Problem to solve: Where a line in the listing contains the string "modulus", copy that line out.

Given entries:
=== Begin Enclosure ===
{"compound": "lithium zinc arsenide (LiZnAs)", "space_group": "P6₃mc", "experiment": "LiZnAs (zincblende, F-43m): density 4.58 g/cm³", "method": "DFT (PBEsol)", "calculated density [g/cm^3]": 4.989, "mean nearest-neighbour distance [Å]": 2.557, "a-axis length [Å]": 4.123, "unit-cell parameter c [Å]": 6.659, "average distance from the Li site to its 6 nearest neighbors [Å]": 2.704}
{"compound": "LaZn3Al", "space_group": "I4mm", "method": "OFR2", "DOS within ~0.2 eV of E_F [states/eV per atom]": 0.427}
{"compound": "Co₃IrMo₄Rh₈", "space_group": "Cm", "method": "MACE-MPA-0 (machine-learned potential)", "bulk modulus B_0 [GPa]": 289}
{"compound": "NbMo4Co", "space_group": "F-43m", "system": "on the lattice of NbFe4Co", "method": "GAM", "DOS within ~0.2 eV of E_F [states/eV per atom]": 1.071}
{"compound": "Co₂PdSi₂", "space_group": "P4/mbm", "method": "DFT (r2SCAN)", "DOS within ~0.2 eV of E_F [states/eV per atom]": 0.516}
{"compound": "aluminum telluride (Al₂Te₃)", "space_group": "I4₁md", "method": "M06-SX", "strong-absorption onset (α = 10 μm⁻¹) [eV]": 3.440, "589 nm reflectivity [%]": 22.64, "RI at 589 nm": 2.816, "extinction coefficient at 589 nm": 0.000, "RI at 193 nm": 1.719, "extinction coefficient at 193 nm": 2.461}
{"compound": "In2Ge2O7", "space_group": "Fd-3m", "system": "+2.4% uniaxial strain along [110]", "method": "DFT (PBEsol)", "strain energy per atom [meV/atom]": 3.485, "axial stress under uniaxial loading (tensile positive) [GPa]": 4.589}
{"compound": "FeMoO₆Pb₂", "space_group": "I4/m", "method": "PBEsol+SOC", "DOS within ~0.2 eV of E_F [states/eV per atom]": 0.214, "max. atomic spin moment m_s [μ_B]": 3.723, "highest atom-resolved orbital moment m_L in absolute value [μ_B]": 0.059}
{"compound": "Pt₂Se₈TaV", "space_group": "P1̄", "method": "PET-OMat-S (machine-learned potential)", "remark": "doubtful: it includes the strain energy of another functional's geometry", "E_f [eV/atom]": -0.47}
{"compound": "lanthanum diphosphide (LaP₂)", "space_group": "Fm3̄m", "method": "HSEsol", "softest optical mode frequency at q = 0 (negative if unstable) [cm⁻¹]": 194.1}
{"compound": "Pt5NiSnSi2", "space_group": "I-4m2", "method": "BEEF-vdW", "computed band gap [eV]": 0.00}
{"compound": "H4CuO2Cl2", "space_group": "Pmna", "system": "at 2.5 GPa", "method": "PBEsol0", "computed band gap [eV]": 3.96}
{"compound": "germanium tetrafluoride (GeF₄)", "space_group": "C2/c", "method": "rev-vdW-DF2", "E_f [eV/atom]": -2.32}
{"compound": "Ba2Ag4Sn3P", "space_group": "P-4m2", "system": "+1.5% shear strain between [110] and [001]", "method": "GAM", "DOS within ~0.2 eV of E_F [states/eV per atom]": 0.466}
{"compound": "CCl₆SeSr₆", "space_group": "P4/mmm", "system": "in the unit cell of Sr₆CTeCl₆", "method": "r²SCAN0", "computed minimum direct band gap [eV]": 0.963}
{"compound": "Ba₃Bi₂S₇", "space_group": "I4/mmm", "method": "DFT (LDA)", "DOS within ~0.4 eV of E_F [states/eV per atom]": 0.521}
{"compound": "Ba2Sc2O5", "space_group": "C2/m", "method": "hybrid DFT (HSE06)", "strong-absorption onset (α = 10 μm⁻¹) [eV]": 5.894, "589 nm reflectivity [%]": 10.26, "RI at 589 nm": 1.942, "extinction coefficient at 589 nm": 0.000, "RI at 193 nm": 2.591, "extinction coefficient at 193 nm": 0.378}
{"compound": "Co₂MnPdRu₂", "space_group": "P4mm", "method": "rVV10", "remark": "not the ground state", "stiffness matrix element C13 [GPa]": 154.0, "stiffness matrix element C33 [GPa]": 279.2, "stiffness matrix element C44 [GPa]": 119.6, "max. atomic spin moment m_s [μ_B]": 3.104, "magnetocrystalline anisotropy energy E_MCA (positive favors an easy axis) [meV/atom]": -0.014, "K_MCA (> 0 for an easy axis) [MJ/m³]": -0.166}
{"compound": "HgInPSe", "space_group": "R3m", "method": "DFT (r2SCAN)", "bulk modulus B_0 [GPa]": 59}
{"compound": "BiGaHf₂Pt₂", "space_group": "Fdd2", "method": "PET-OMat-S (machine-learned potential)", "cell volume per atom [Å3/atom]": 21.4}
{"compound": "C5FeSe5", "space_group": "C2/c", "system": "-1% biaxial strain in the (100) plane", "method": "hybrid DFT (HSE06)", "computed minimum direct band gap [eV]": 2.438, "hole conductivity effective mass (directional harmonic mean) [mₑ]": 1.092}
{"compound": "CdN₂Si", "space_group": "I4̄2d", "system": "biaxial ε_∥ = -1.2%, (001) plane", "method": "GLLB-SC", "average electron effective mass [mₑ]": 0.32}
{"compound": "InNZn", "space_group": "P4/nmm", "method": "DFT (LDA)", "cell volume per atom [Å3/atom]": 14.6}
{"compound": "Nb5Ir4Pd", "space_group": "P4/mmm", "system": "-2% uniaxial strain along [001]", "method": "DFT (r2SCAN)", "DOS within ~0.2 eV of E_F [states/eV per atom]": 0.780, "strain energy per atom [meV/atom]": 7.231, "axial stress under uniaxial loading (tensile positive) [GPa]": -6.975}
=== End Enclosure ===
Final answer:
{"compound": "Co₃IrMo₄Rh₈", "space_group": "Cm", "method": "MACE-MPA-0 (machine-learned potential)", "bulk modulus B_0 [GPa]": 289}
{"compound": "HgInPSe", "space_group": "R3m", "method": "DFT (r2SCAN)", "bulk modulus B_0 [GPa]": 59}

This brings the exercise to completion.